> _WORK TO COMPLETE_
Only one span of the listing below should come back. It runs from the line with "When Ho2O2S (P-3m1)" through the line with "We ran r²SCAN+U", and each of its lines must be reproduced exactly.

> _PROVIDED RECORDS_
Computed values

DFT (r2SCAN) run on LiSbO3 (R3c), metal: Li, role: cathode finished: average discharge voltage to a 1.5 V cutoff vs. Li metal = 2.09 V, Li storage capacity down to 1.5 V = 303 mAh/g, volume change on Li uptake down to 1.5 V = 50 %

...

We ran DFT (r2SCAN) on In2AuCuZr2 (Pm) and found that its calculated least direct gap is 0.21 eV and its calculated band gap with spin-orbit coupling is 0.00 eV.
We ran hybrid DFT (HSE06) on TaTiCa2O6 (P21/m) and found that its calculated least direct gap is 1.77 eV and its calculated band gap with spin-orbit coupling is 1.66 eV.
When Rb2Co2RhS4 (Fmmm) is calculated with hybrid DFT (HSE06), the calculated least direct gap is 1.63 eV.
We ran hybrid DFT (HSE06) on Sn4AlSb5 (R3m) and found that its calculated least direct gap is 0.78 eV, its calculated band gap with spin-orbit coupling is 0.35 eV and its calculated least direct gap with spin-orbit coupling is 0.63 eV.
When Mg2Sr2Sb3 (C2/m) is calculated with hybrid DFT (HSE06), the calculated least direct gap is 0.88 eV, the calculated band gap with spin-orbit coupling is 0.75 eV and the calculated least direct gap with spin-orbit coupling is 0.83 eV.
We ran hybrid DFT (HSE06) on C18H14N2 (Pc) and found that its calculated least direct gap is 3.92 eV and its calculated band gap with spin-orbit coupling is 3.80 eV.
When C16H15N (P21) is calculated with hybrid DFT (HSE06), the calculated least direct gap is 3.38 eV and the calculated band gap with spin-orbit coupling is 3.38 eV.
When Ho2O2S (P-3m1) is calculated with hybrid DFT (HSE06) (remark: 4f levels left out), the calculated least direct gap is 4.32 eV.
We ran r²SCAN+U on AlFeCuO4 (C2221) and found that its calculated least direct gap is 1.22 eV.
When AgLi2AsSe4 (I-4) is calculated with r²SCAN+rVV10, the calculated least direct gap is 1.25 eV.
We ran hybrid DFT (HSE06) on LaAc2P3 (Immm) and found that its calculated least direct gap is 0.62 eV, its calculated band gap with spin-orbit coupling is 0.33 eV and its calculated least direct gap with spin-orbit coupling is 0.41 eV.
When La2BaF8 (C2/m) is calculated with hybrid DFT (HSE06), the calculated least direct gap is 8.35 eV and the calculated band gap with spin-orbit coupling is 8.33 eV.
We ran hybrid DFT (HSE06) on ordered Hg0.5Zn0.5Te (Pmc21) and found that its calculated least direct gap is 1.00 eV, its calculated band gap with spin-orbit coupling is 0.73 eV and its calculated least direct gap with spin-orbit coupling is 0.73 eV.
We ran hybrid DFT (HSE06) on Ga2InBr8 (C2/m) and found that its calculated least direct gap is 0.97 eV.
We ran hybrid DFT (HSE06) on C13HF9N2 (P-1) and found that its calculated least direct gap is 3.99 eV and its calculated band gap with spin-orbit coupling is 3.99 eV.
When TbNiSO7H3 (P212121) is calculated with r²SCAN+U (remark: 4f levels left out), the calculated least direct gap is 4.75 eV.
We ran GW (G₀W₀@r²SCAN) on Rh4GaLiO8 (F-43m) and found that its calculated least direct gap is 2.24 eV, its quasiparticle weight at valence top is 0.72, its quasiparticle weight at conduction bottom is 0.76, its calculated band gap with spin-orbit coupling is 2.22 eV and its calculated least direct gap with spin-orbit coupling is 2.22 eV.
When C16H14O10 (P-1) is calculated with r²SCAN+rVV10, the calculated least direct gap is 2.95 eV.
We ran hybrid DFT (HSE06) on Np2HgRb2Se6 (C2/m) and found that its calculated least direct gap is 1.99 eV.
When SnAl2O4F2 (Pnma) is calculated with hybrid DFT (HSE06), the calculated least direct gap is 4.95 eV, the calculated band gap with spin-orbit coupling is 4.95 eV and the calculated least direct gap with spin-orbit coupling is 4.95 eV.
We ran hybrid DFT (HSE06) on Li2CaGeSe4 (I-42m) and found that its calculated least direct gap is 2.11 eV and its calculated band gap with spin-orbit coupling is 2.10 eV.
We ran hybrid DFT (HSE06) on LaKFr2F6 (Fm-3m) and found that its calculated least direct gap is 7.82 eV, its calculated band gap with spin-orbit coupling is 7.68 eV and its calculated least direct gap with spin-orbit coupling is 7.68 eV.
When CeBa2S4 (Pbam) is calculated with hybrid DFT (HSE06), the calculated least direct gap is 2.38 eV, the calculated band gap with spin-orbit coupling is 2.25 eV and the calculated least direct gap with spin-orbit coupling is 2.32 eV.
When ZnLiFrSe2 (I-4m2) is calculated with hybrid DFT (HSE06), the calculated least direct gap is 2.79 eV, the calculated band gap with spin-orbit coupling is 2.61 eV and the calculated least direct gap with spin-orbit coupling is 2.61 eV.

==

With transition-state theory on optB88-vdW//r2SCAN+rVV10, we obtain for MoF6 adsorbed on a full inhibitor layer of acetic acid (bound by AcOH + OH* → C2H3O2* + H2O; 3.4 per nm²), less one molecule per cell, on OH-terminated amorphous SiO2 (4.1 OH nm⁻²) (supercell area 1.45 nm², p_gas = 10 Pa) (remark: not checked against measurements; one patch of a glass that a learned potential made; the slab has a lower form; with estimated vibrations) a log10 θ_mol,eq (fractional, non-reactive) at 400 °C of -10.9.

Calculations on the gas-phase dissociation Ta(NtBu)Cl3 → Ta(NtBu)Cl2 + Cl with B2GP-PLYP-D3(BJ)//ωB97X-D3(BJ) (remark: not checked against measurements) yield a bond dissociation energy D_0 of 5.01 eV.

> _ANSWER TO THE EXERCISE_
When Ho2O2S (P-3m1) is calculated with hybrid DFT (HSE06) (remark: 4f levels left out), the calculated least direct gap is 4.32 eV.
We ran r²SCAN+U on AlFeCuO4 (C2221) and found that its calculated least direct gap is 1.22 eV.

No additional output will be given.